> **Task directions**
From the entries that follow, copy exactly the lines beginning at the line holding "Li2ScMnS4 & P2/m, #10" and continuing through the line holding "MgIrO4 & P2_1/c, #14".
**** Data for the task
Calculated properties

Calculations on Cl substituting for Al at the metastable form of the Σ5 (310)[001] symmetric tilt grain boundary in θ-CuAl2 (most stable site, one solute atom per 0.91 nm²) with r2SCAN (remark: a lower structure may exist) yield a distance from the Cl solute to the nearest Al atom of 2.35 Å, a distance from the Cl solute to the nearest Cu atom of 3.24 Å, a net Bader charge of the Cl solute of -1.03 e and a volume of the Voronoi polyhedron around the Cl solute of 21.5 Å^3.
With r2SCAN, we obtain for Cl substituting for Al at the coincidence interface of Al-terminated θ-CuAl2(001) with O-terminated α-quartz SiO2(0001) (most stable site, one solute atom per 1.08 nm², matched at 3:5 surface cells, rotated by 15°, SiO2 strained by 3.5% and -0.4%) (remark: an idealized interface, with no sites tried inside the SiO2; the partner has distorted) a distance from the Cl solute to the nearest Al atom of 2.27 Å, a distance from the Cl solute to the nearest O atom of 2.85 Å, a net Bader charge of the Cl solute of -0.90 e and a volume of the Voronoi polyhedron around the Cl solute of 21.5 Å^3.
********
**** Data for the task
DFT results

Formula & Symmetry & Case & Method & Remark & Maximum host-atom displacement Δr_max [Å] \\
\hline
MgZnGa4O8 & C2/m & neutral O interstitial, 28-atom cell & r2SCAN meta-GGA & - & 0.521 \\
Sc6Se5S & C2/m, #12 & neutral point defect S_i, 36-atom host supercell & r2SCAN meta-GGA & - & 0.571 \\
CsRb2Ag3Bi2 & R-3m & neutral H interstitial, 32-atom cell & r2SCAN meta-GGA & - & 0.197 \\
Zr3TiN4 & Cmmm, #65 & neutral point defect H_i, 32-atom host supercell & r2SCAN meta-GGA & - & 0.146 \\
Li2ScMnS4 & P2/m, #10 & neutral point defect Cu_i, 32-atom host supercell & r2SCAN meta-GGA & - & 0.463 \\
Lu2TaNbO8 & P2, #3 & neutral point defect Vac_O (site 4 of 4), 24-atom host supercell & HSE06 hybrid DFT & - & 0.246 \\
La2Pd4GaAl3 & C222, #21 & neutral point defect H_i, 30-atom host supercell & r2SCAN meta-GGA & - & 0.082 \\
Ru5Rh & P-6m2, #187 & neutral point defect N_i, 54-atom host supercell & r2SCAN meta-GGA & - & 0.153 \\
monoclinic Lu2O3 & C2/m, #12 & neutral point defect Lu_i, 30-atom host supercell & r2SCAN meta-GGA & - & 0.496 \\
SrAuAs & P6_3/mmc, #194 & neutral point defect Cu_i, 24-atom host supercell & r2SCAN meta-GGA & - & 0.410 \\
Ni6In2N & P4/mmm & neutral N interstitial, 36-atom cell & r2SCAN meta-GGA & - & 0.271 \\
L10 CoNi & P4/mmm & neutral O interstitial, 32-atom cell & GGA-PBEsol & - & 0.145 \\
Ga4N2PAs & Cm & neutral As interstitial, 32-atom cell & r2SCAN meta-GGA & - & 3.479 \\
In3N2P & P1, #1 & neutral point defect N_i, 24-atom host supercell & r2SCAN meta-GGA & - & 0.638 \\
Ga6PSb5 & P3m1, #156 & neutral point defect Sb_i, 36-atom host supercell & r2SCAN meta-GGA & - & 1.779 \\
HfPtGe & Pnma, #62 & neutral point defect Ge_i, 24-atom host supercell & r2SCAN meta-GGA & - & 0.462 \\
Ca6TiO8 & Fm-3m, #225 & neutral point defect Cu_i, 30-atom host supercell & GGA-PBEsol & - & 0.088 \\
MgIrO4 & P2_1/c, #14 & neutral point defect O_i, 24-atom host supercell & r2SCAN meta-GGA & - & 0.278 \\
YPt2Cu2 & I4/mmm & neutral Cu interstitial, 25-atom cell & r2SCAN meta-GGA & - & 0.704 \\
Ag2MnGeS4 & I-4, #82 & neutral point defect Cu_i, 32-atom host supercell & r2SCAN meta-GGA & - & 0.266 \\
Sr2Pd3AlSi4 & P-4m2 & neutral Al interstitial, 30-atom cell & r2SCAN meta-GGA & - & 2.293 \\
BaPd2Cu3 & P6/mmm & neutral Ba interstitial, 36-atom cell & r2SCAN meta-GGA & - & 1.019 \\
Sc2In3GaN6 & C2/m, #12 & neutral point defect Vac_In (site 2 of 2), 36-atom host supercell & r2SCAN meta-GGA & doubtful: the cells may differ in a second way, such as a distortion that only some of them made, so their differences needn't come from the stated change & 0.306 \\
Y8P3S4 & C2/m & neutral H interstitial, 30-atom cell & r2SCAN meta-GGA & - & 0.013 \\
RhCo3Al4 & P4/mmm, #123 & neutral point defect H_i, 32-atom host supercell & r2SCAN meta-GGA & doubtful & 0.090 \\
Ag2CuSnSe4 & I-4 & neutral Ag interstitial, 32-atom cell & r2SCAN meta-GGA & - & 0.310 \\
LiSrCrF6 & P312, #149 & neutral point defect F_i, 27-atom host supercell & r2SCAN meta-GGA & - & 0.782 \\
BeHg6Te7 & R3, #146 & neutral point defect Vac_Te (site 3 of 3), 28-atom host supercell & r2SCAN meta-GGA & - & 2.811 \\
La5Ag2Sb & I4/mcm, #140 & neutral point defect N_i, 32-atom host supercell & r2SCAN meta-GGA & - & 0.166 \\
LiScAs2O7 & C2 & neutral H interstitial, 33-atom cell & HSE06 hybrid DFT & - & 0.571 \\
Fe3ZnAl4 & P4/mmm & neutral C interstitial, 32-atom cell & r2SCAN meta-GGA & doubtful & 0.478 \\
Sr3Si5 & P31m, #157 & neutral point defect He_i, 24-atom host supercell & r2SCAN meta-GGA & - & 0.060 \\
********
**** Data for the task
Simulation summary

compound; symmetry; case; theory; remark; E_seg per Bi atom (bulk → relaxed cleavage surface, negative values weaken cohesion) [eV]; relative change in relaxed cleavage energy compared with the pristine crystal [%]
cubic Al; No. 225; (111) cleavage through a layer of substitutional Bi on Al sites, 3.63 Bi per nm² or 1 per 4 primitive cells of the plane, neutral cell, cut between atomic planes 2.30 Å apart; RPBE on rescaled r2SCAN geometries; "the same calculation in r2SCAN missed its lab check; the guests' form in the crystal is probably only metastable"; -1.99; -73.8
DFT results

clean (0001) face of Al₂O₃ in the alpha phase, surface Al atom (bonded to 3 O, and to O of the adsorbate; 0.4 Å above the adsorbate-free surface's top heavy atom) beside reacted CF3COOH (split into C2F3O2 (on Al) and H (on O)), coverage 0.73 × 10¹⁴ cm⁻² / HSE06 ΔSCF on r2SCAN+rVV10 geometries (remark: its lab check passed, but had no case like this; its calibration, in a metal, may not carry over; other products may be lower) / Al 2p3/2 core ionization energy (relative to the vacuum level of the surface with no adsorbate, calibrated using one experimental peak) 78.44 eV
********
> **Solved problem**
Li2ScMnS4 & P2/m, #10 & neutral point defect Cu_i, 32-atom host supercell & r2SCAN meta-GGA & - & 0.463 \\
Lu2TaNbO8 & P2, #3 & neutral point defect Vac_O (site 4 of 4), 24-atom host supercell & HSE06 hybrid DFT & - & 0.246 \\
La2Pd4GaAl3 & C222, #21 & neutral point defect H_i, 30-atom host supercell & r2SCAN meta-GGA & - & 0.082 \\
Ru5Rh & P-6m2, #187 & neutral point defect N_i, 54-atom host supercell & r2SCAN meta-GGA & - & 0.153 \\
monoclinic Lu2O3 & C2/m, #12 & neutral point defect Lu_i, 30-atom host supercell & r2SCAN meta-GGA & - & 0.496 \\
SrAuAs & P6_3/mmc, #194 & neutral point defect Cu_i, 24-atom host supercell & r2SCAN meta-GGA & - & 0.410 \\
Ni6In2N & P4/mmm & neutral N interstitial, 36-atom cell & r2SCAN meta-GGA & - & 0.271 \\
L10 CoNi & P4/mmm & neutral O interstitial, 32-atom cell & GGA-PBEsol & - & 0.145 \\
Ga4N2PAs & Cm & neutral As interstitial, 32-atom cell & r2SCAN meta-GGA & - & 3.479 \\
In3N2P & P1, #1 & neutral point defect N_i, 24-atom host supercell & r2SCAN meta-GGA & - & 0.638 \\
Ga6PSb5 & P3m1, #156 & neutral point defect Sb_i, 36-atom host supercell & r2SCAN meta-GGA & - & 1.779 \\
HfPtGe & Pnma, #62 & neutral point defect Ge_i, 24-atom host supercell & r2SCAN meta-GGA & - & 0.462 \\
Ca6TiO8 & Fm-3m, #225 & neutral point defect Cu_i, 30-atom host supercell & GGA-PBEsol & - & 0.088 \\
MgIrO4 & P2_1/c, #14 & neutral point defect O_i, 24-atom host supercell & r2SCAN meta-GGA & - & 0.278 \\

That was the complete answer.